Nothing but the lines from the line with "Remark | Result |" through the end of the data is to be copied, and each is to be copied exactly.

○ ○ ○ ○ ○

The (110) surface of Ge8Zn [I4/mmm] was studied in ML-RPBE, where its adsorption energy of H by RPBE equals -0.04 eV.
The (101) surface plane of Gd5Sn3O [I4/mcm, no. 140] was studied in ML-DFT-r2SCAN, where its adsorption energy of Cl by r2SCAN equals -3.27 eV.
The (001) surface of Zn3V2WO10 [P21/c] was studied in ML-DFT-r2SCAN, where its adsorption energy of OOH by r2SCAN equals 3.52 eV.
Within ML-RPBE, the (10-12) surface of Ti3NbIn2 [P-3m1] is found to have an adsorption energy of CO by RPBE of -2.61 eV.
The (10-14) surface plane of AmNiO3 [R-3c, no. 167] was studied in ML-RPBE, where its adsorption energy of Cl by RPBE equals -0.06 eV.
Within ML-DFT-r2SCAN, the (111) surface plane of CoZn2 [Fm-3m, no. 225] is found to have an adsorption energy of CH3 by r2SCAN of 0.63 eV.
The (10-2) surface of Hf2Zr3Sc5Mn5Al15 [P2/m] was studied in ML-RPBE, where its adsorption energy of N by RPBE equals -1.91 eV.
Within ML-RPBE, the (10-1) surface plane of La4IrPt [C2/c, no. 15] is found to have an adsorption energy of CH3 by RPBE of 0.39 eV.
The (110) surface plane of B2 RhZn was studied in an ML model of the study of adsorption in HSE06+D4 (starting from r2SCAN's structures), where its adsorption energy of H by HSE06+D4 equals -0.87 eV.
Within ML-DFT-r2SCAN, the (001) surface plane of DyGa4Fe10Co15 [I4/m, no. 87] is found to have an adsorption energy of N by r2SCAN of -1.34 eV.
Within ML-BEEF-vdW, on RPBE's structures, the (010) surface of Y6Cu2S [P21/c] is found to have an adsorption energy of H by BEEF-vdW of -1.03 eV.
The (112) surface plane of PmAgSb2 [P4/nmm, no. 129] was studied in ML-DFT-r2SCAN, where its adsorption energy of OOH by r2SCAN equals 2.38 eV.
Within ML-BEEF-vdW, on RPBE's structures, the (10-11) surface plane of TaCo2 [P6/mmm, no. 191] is found to have an adsorption energy of O by BEEF-vdW of -1.73 eV.
Within ML-RPBE, the (102) surface of Ce3SbSe4 [I-42m] is found to have an adsorption energy of H by RPBE of 0.02 eV.
The (111) surface plane of pyrite-type ruthenium dioxide was studied in ML-BEEF-vdW, on RPBE's structures, where its adsorption energy of H by BEEF-vdW equals -0.72 eV.
The (0001) surface plane of Th2Nb5Mo2N6 [R3m, no. 160] was studied in ML-RPBE, where its adsorption energy of CO by RPBE equals -1.64 eV.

CuAu3Y (P-4m2) | ML-DFT-r2SCAN | compression modulus 118 GPa
P63/mmc Pt2Si3(0001) on R-3m NaN3(01-12) | ML-r2SCAN+rVV10 with HSE06 band edges (remark: this method failed a lab check) | barrier height Φ$_{Bn}$ 2.09 eV
TeO$_3$ (Cc, No. 9) | ML-DFT-r2SCAN | shear elastic modulus 67 GPa
In$_2$CuSc$_2$ (R-3m, No. 166), (01-12) facet | ML-DFT-r2SCAN | work function φ 3.73 eV
crystalline RuZn on amorphous HfSiO$_4$, interfacial oxygen 4.5 nm⁻² | ML-DFT-r2SCAN (remark: a learned potential made the glass) | unrelaxed interfacial separation energy per unit area 1.45 J m-2
a-In$_{0.58}$Si$_{0.22}$Zn$_{0.2}$O$_{1.51}$ | ML-r2SCAN+rVV10 (remark: a learned potential made the glass) | per-atom formation energy -2.05 eV atom⁻¹
YAgS$_2$ (Pmm2, No. 25) | ML-DFT-r2SCAN | predicted VBM–CBM gap 1.70 eV
crystalline IrTc on amorphous ZrO$_2$, interfacial oxygen 4.5 nm⁻² | ML-DFT-r2SCAN (remark: a learned potential made the glass; this method failed a lab check) | effective workfunction Φ$_{eff}$ 4.98 eV
graphite/monolayer phosphorene | ML-r2SCAN+rVV10 with HSE06 band edges (remark: this method failed a lab check) | barrier height Φ$_{Bn}$ 0.74 eV
Pd$_4$Sr$_2$O$_9$F$_2$ (C2/m, No. 12), at 300 K | ML-DFT-r2SCAN | lattice thermal conductivity κ$_l$ in the absence of isotopic disorder 9.7 W/m-K
Pb(111)/monolayer PdSe$_2$ | ML-r2SCAN+rVV10 | unrelaxed separation energy per unit area 0.48 J m-2
ZnAg2GeS3O (R3) | ML-r2SCAN+rVV10 | predicted VBM–CBM gap 1.08 eV
Nb (Im-3m), dilute In solute | ML-DFT-r2SCAN | ΔH$_{sol}$ (elemental solute reference) -0.33 eV
Cu2PS4 (F-43m) | ML-DFT-r2SCAN | shear elastic modulus 21.9 GPa
Mg$_3$Sn on amorphous SiO$_2$ | ML-DFT-r2SCAN (remark: a learned potential made the glass; this method failed a lab check) | effective workfunction Φ$_{eff}$ 3.45 eV
BiAs$_7$Se$_{12}$ (C2/m, No. 12), V$_{\mathrm{Se}}$ defect, in the growth that favours it most | ML-r2SCAN+rVV10 with HSE06 band edges (remark: further charges may be stable) | midgap formation energy 0.88 eV
rock salt-type BaO(110)/NiAl(110) interface | ML-r2SCAN+rVV10 (remark: this method failed a lab check) | W$_{sep}$ 1.39 J m-2
BaCu$_2$O$_2$(001)/In(101) stack | ML-r2SCAN+rVV10 (remark: this method failed a lab check) | W$_{sep}$ 1.22 J m-2
Ca6Sc4Zn10MoO25 (Cc) | ML-DFT-r2SCAN | hole eff. mass 3.4 m_0
KTa$_{0.5}$Sb$_{0.5}$O$_3$/Li$_{0.5}$Ag$_{0.5}$Nb$_{0.25}$Sb$_{0.75}$O$_3$, coherently strained to (001)-oriented PbTiO$_3$ | an ML model of a dielectric-dependent hybrid + SOC (remark: this method failed a lab check) | conduction band step from KTa$_{0.5}$Sb$_{0.5}$O$_3$ to Li$_{0.5}$Ag$_{0.5}$Nb$_{0.25}$Sb$_{0.75}$O$_3$ -1.62 eV
Ta$_2$Si on top of CdSe(000-1) | ML-DFT-r2SCAN | interfacial energy 0.92 J m-2
a-Ge$_{40}$Se$_{47}$Si$_{13}$ | an ML model of a learned potential | mass density 4.21 g/cm³
Cd$_5$Hg$_7$ (C2/m, No. 12), (2 0 -1) facet | ML-DFT-r2SCAN | work function φ 4.07 eV
Mo$_3$ZrK$_2$O$_{12}$ (C2/c, No. 15) | ML-DFT-r2SCAN | isotropic average of the lattice thermal conductivity tensor at 300 K without isotopic disorder (phonon Boltzmann equation, r2SCAN meta-GGA) 0.94 W/m-K
RhLa$_2$As$_2$ (P6$_3$/mmc, No. 194) | ML-DFT-r2SCAN | room-temperature resistivity 92 uOhm cm
C$_{25}$H$_{24}$AgBr$_8$O$_3$As (P1, No. 1) | ML-r2SCAN+rVV10 | effective mass of electrons 5.5 m_0
ScCH4 (Immm) | ML-DFT-r2SCAN | free-carrier plasma frequency 3.45 eV
ordered AlAs$_{0.25}$P$_{0.75}$ (I-42m, No. 121), (1 0 2) facet | an ML model of the study of adsorption in HSE06+D4 (starting from r2SCAN's structures) | CO adsorption energy (HSE06+D4) -0.69 eV
NbYbO$_4$ (C2/c, No. 15) | ML-DFT-r2SCAN | effective mass of electrons 33 m_0
Si$_4$Po$_3$Bi$_6$Se$_2$ (I-4m2, No. 119) | ML-r2SCAN+rVV10 | free-carrier plasma frequency 1.78 eV
W$_2$MoLi$_2$Ba$_5$O$_{15}$ (P-43n, No. 218), (2 1 0) facet | ML-r2SCAN+rVV10 | IP 4.91 eV
a-Ge$_{14}$Se$_5$Si$_8$Te$_{73}$ | ML-r2SCAN+rVV10 (remark: a learned potential made the glass) | mass density 5.15 g/cm³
Estimates, from a fitted model

Columns: ML-estimated lattice constant a [Å]; ML-estimated bulk modulus [GPa]; ML-estimated tensile modulus [GPa]; ML-estimated Debye characteristic temperature [kelvin]
LaPS₄ (I4₁/acd) = 10.86 44.9 49.3 271
NdMn4As12 (Im-3) = 8.56 82 132 340
RuSmCo₂O₆ (Fm-3m) = 6.73 156 157 413
Cu₃Sr₆C₅ (P4₂mc) = 5.745 52 60 274
Pb₀.₉₉₆S₀.₉₃₇Se₀.₀₃₉I₀.₀₂₈ (Fm-3m) = 6.43 51 68 189
GaN₀.₄As₀.₆ (F-43m) = 5.266 107 149 396
InCoTb (P6₃mc) = 6.80 81 109 267
Ni₉YSi₄ (I4/mcm) = 7.74 176 211 438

# Values estimated by a neural network

ML-r²SCAN + spin-orbit coupling gives C8H12MgN2O8 (P21/c) a conduction band spin-splitting energy of 0.0 meV.

ML-r²SCAN + spin-orbit coupling gives H21C32IBr8 (P21/c) a conduction band spin-splitting energy of 0.0 meV.

ML-r²SCAN + spin-orbit coupling predicts that potassium orthonitrate (Pnma) has a conduction band spin-splitting energy of 0.0 meV.

ML-r²SCAN + spin-orbit coupling gives Be(NO3)2·4H2O (I-42d) a conduction band spin-splitting energy of 0.0 meV.

ML-r²SCAN + spin-orbit coupling predicts that C20H16N6O8Mo2 (P-1) has a conduction band spin-splitting energy of 0.0 meV.

ML-r²SCAN + spin-orbit coupling gives Ba2CsO15P5 (Pc) a conduction band spin-splitting energy of 0.0 meV.

ML-r²SCAN + spin-orbit coupling predicts that RaS3Sn2 (Immm) has a conduction band spin-splitting energy of 0.0 meV.

ML-r²SCAN + spin-orbit coupling predicts that Ca3GaP3 (P-1) has a conduction band spin-splitting energy of 0.0 meV.

ML-r²SCAN + spin-orbit coupling gives Hf3SnO8 (I-42m) a conduction band spin-splitting energy of 0.0 meV.

ML-r²SCAN + spin-orbit coupling predicts that HNaO3PTl (C2) has a conduction band spin-splitting energy of 49.5 meV.

ML-r²SCAN + spin-orbit coupling gives BiNO4 (I41/amd) a conduction band spin-splitting energy of 0.0 meV.

ML-r²SCAN + spin-orbit coupling gives Cu6NbS8Ta (P-4m2) a conduction band spin-splitting energy of 0.1 meV.

ML-r²SCAN + spin-orbit coupling predicts that sodium metaaluminate (I-42d) has a conduction band spin-splitting energy of 0.0 meV.

ML-r²SCAN + spin-orbit coupling gives C10H14GeP6O4 (C2/c) a conduction band spin-splitting energy of 0.0 meV.

ML-r²SCAN + spin-orbit coupling predicts that Br6Cl6In4ScY (Pc) has a conduction band spin-splitting energy of 16.9 meV.

ML-r²SCAN + spin-orbit coupling predicts that C3H10NBr (P21/m) has a conduction band spin-splitting energy of 0.0 meV.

| Crystal | Space group | System | Method | Remark | Result |
|---|---|---|---|---|---|
| Ba3Er2O5Cl2 | I4/mmm | - | ML-r²SCAN | - | bulk modulus B 73 GPa |
| Ti6CoPd5 | C2/m | (010) surface | ML-r²SCAN | - | work function φ 4.12 eV |
| Cu<sub>4</sub>Ga<sub>3</sub>Np<sub>3</sub>TeS<sub>10</sub> | Imm2 | - | ML-r²SCAN | - | r2SCAN-calculated ε<sub>inf</sub> 9.0 |
| ErPF<sub>6</sub>(10-11) | R-3m | - | ML-r²SCAN | 4f levels left out | ionization potential (IP) 7.06 eV |
| ZnGeP<sub>2</sub> | I-42d | point defect Co<sub>Zn</sub> | ML-HSE06 | further charges may be stable | (0/-) charge transition level above the VBM 1.22 eV |
| GeAs<sub>4</sub>Se<sub>7</sub> | P-3m1 | - | ML-HSE06 | - | clamped-ion dielectric permittivity ε(∞) 26.4 |
| Co<sub>3</sub>Mn<sub>9</sub>Zr<sub>8</sub>Ge<sub>4</sub>(10-12) | P6<sub>3</sub>/mmc | - | ML-r²SCAN | - | surface energy 1.96 J/m² |
| WO<sub>3</sub>(001) [P4/nmm]/Xe(100) [Fm-3m] stack | - | - | ML-r2SCAN+rVV10 | this method failed a lab check | separation work 0.12 J/m² |
| Ba<sub>2</sub>Sb<sub>2</sub>Te<sub>5</sub> | P2<sub>1</sub>/c | - | ML-r2SCAN+rVV10 | - | ΔE<sub>f</sub> -1.01 eV/atom |
| W<sub>5</sub>Si<sub>3</sub>(110) [I4/mcm]/MoC(10-10) [P-6m2] stack | - | - | ML-r2SCAN+rVV10 | this method failed a lab check | separation work 5.16 J/m² |
| Cu<sub>2</sub>PbS<sub>2</sub> | Pnma | - | ML-r2SCAN+rVV10 | - | effective mass of electrons 0.50 mₑ |
| Cu<sub>2</sub>CsGeAs | Cmcm | - | ML-r²SCAN | - | estimated band-gap energy 0.00 eV |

○ ○ ○ ○ ○

Your response:
| Crystal | Space group | System | Method | Remark | Result |
|---|---|---|---|---|---|
| Ba3Er2O5Cl2 | I4/mmm | - | ML-r²SCAN | - | bulk modulus B 73 GPa |
| Ti6CoPd5 | C2/m | (010) surface | ML-r²SCAN | - | work function φ 4.12 eV |
| Cu<sub>4</sub>Ga<sub>3</sub>Np<sub>3</sub>TeS<sub>10</sub> | Imm2 | - | ML-r²SCAN | - | r2SCAN-calculated ε<sub>inf</sub> 9.0 |
| ErPF<sub>6</sub>(10-11) | R-3m | - | ML-r²SCAN | 4f levels left out | ionization potential (IP) 7.06 eV |
| ZnGeP<sub>2</sub> | I-42d | point defect Co<sub>Zn</sub> | ML-HSE06 | further charges may be stable | (0/-) charge transition level above the VBM 1.22 eV |
| GeAs<sub>4</sub>Se<sub>7</sub> | P-3m1 | - | ML-HSE06 | - | clamped-ion dielectric permittivity ε(∞) 26.4 |
| Co<sub>3</sub>Mn<sub>9</sub>Zr<sub>8</sub>Ge<sub>4</sub>(10-12) | P6<sub>3</sub>/mmc | - | ML-r²SCAN | - | surface energy 1.96 J/m² |
| WO<sub>3</sub>(001) [P4/nmm]/Xe(100) [Fm-3m] stack | - | - | ML-r2SCAN+rVV10 | this method failed a lab check | separation work 0.12 J/m² |
| Ba<sub>2</sub>Sb<sub>2</sub>Te<sub>5</sub> | P2<sub>1</sub>/c | - | ML-r2SCAN+rVV10 | - | ΔE<sub>f</sub> -1.01 eV/atom |
| W<sub>5</sub>Si<sub>3</sub>(110) [I4/mcm]/MoC(10-10) [P-6m2] stack | - | - | ML-r2SCAN+rVV10 | this method failed a lab check | separation work 5.16 J/m² |
| Cu<sub>2</sub>PbS<sub>2</sub> | Pnma | - | ML-r2SCAN+rVV10 | - | effective mass of electrons 0.50 mₑ |
| Cu<sub>2</sub>CsGeAs | Cmcm | - | ML-r²SCAN | - | estimated band-gap energy 0.00 eV |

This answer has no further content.